Work request: Can you retype every record below exactly as written?
==== Data to process ====
## Li5AgP2O8 (space group Pm), Ti at the P position (TiP)
an ML model of the study of a defect (r²SCAN, against HSE06's band edges) results
remark: further charges may be stable
ΔH_f of the defect at E_F = E_VBM + E_g/2 in its most favorable growth limit: 1.20 eV

## In2O3 (space group Ia-3), Cu interstitial (Cu_i)
an ML model of the study of a defect (r²SCAN, against HSE06's band edges) results
remark: further charges may be stable
ΔH_f of the defect at E_F = E_VBM + E_g/2 in its most favorable growth limit: 0.84 eV

## Cu2CdSiTe2S2 (space group Fmm2), N on Te's site, in the growth that favours it most
ML-r²SCAN with HSE06 band edges results
remark: further charges may be stable
ΔH_f (E_F = E_VBM + E_g/2): 2.62 eV

## SiS2 (space group P-3m1), Al at the Si position (AlSi)
an ML model of the study of a defect (r²SCAN+rVV10, against HSE06's band edges, with one trapped carrier's self-interaction removed) results
remark: further charges may be stable
ΔH_f of the defect at E_F = E_VBM + E_g/2 in its most favorable growth limit: 0.25 eV

## BaMo4O8(PO4)2 (space group I-42m), interstitial H, in the growth that favours it most
ML-r²SCAN with HSE06 band edges results
remark: further charges may be stable
ΔH_f (E_F = E_VBM + E_g/2): 1.09 eV

## K2O (space group Fm-3m), Cl at the O position (ClO), at the allowed chemical potentials that minimize its formation energy
ML-r²SCAN with HSE06 band edges results
remark: further charges may be stable
ΔH_f (E_F = E_VBM + E_g/2): 0.95 eV

## MnGaCaO4F (space group Cmc21), Mn-site vacancy (VMn), at the allowed chemical potentials that minimize its formation energy
ML-r²SCAN with HSE06 band edges results
remark: further charges may be stable
ΔH_f (E_F = E_VBM + E_g/2): 6.39 eV

## DyOF (space group R-3m), H interstitial (H_i), at the allowed chemical potentials that minimize its formation energy
ML-r²SCAN with HSE06 band edges results
remark: further charges may be stable
ΔH_f (E_F = E_VBM + E_g/2): 1.56 eV

## Ag6Ga2In4Te3S9 (space group P21/c), Ir at the Te position (IrTe), at the allowed chemical potentials that minimize its formation energy
ML-r²SCAN+rVV10 with HSE06 band edges results
remark: further charges may be stable
ΔH_f (E_F = E_VBM + E_g/2): 2.78 eV

## Zn3Cs2O4 (space group Cm), Zn self-interstitial (Zn_i), at the allowed chemical potentials that minimize its formation energy
ML-r²SCAN with HSE06 band edges results
remark: further charges may be stable
ΔH_f (E_F = E_VBM + E_g/2): 1.45 eV

## TaTlS3 (space group Pnma), Ti at the Ta position (TiTa), at the allowed chemical potentials that minimize its formation energy
ML-r²SCAN with HSE06 band edges results
remark: further charges may be stable
ΔH_f (E_F = E_VBM + E_g/2): 0.40 eV

## ordered Mg0.25Zn0.75Te (space group Pmn21), Li at the Zn position (LiZn), at the allowed chemical potentials that minimize its formation energy
ML-r²SCAN+rVV10 with HSE06 band edges results
remark: further charges may be stable
ΔH_f (E_F = E_VBM + E_g/2): -0.19 eV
====
Response area:
## Li5AgP2O8 (space group Pm), Ti at the P position (TiP)
an ML model of the study of a defect (r²SCAN, against HSE06's band edges) results
remark: further charges may be stable
ΔH_f of the defect at E_F = E_VBM + E_g/2 in its most favorable growth limit: 1.20 eV

## In2O3 (space group Ia-3), Cu interstitial (Cu_i)
an ML model of the study of a defect (r²SCAN, against HSE06's band edges) results
remark: further charges may be stable
ΔH_f of the defect at E_F = E_VBM + E_g/2 in its most favorable growth limit: 0.84 eV

## Cu2CdSiTe2S2 (space group Fmm2), N on Te's site, in the growth that favours it most
ML-r²SCAN with HSE06 band edges results
remark: further charges may be stable
ΔH_f (E_F = E_VBM + E_g/2): 2.62 eV

## SiS2 (space group P-3m1), Al at the Si position (AlSi)
an ML model of the study of a defect (r²SCAN+rVV10, against HSE06's band edges, with one trapped carrier's self-interaction removed) results
remark: further charges may be stable
ΔH_f of the defect at E_F = E_VBM + E_g/2 in its most favorable growth limit: 0.25 eV

## BaMo4O8(PO4)2 (space group I-42m), interstitial H, in the growth that favours it most
ML-r²SCAN with HSE06 band edges results
remark: further charges may be stable
ΔH_f (E_F = E_VBM + E_g/2): 1.09 eV

## K2O (space group Fm-3m), Cl at the O position (ClO), at the allowed chemical potentials that minimize its formation energy
ML-r²SCAN with HSE06 band edges results
remark: further charges may be stable
ΔH_f (E_F = E_VBM + E_g/2): 0.95 eV

## MnGaCaO4F (space group Cmc21), Mn-site vacancy (VMn), at the allowed chemical potentials that minimize its formation energy
ML-r²SCAN with HSE06 band edges results
remark: further charges may be stable
ΔH_f (E_F = E_VBM + E_g/2): 6.39 eV

## DyOF (space group R-3m), H interstitial (H_i), at the allowed chemical potentials that minimize its formation energy
ML-r²SCAN with HSE06 band edges results
remark: further charges may be stable
ΔH_f (E_F = E_VBM + E_g/2): 1.56 eV

## Ag6Ga2In4Te3S9 (space group P21/c), Ir at the Te position (IrTe), at the allowed chemical potentials that minimize its formation energy
ML-r²SCAN+rVV10 with HSE06 band edges results
remark: further charges may be stable
ΔH_f (E_F = E_VBM + E_g/2): 2.78 eV

## Zn3Cs2O4 (space group Cm), Zn self-interstitial (Zn_i), at the allowed chemical potentials that minimize its formation energy
ML-r²SCAN with HSE06 band edges results
remark: further charges may be stable
ΔH_f (E_F = E_VBM + E_g/2): 1.45 eV

## TaTlS3 (space group Pnma), Ti at the Ta position (TiTa), at the allowed chemical potentials that minimize its formation energy
ML-r²SCAN with HSE06 band edges results
remark: further charges may be stable
ΔH_f (E_F = E_VBM + E_g/2): 0.40 eV

## ordered Mg0.25Zn0.75Te (space group Pmn21), Li at the Zn position (LiZn), at the allowed chemical potentials that minimize its formation energy
ML-r²SCAN+rVV10 with HSE06 band edges results
remark: further charges may be stable
ΔH_f (E_F = E_VBM + E_g/2): -0.19 eV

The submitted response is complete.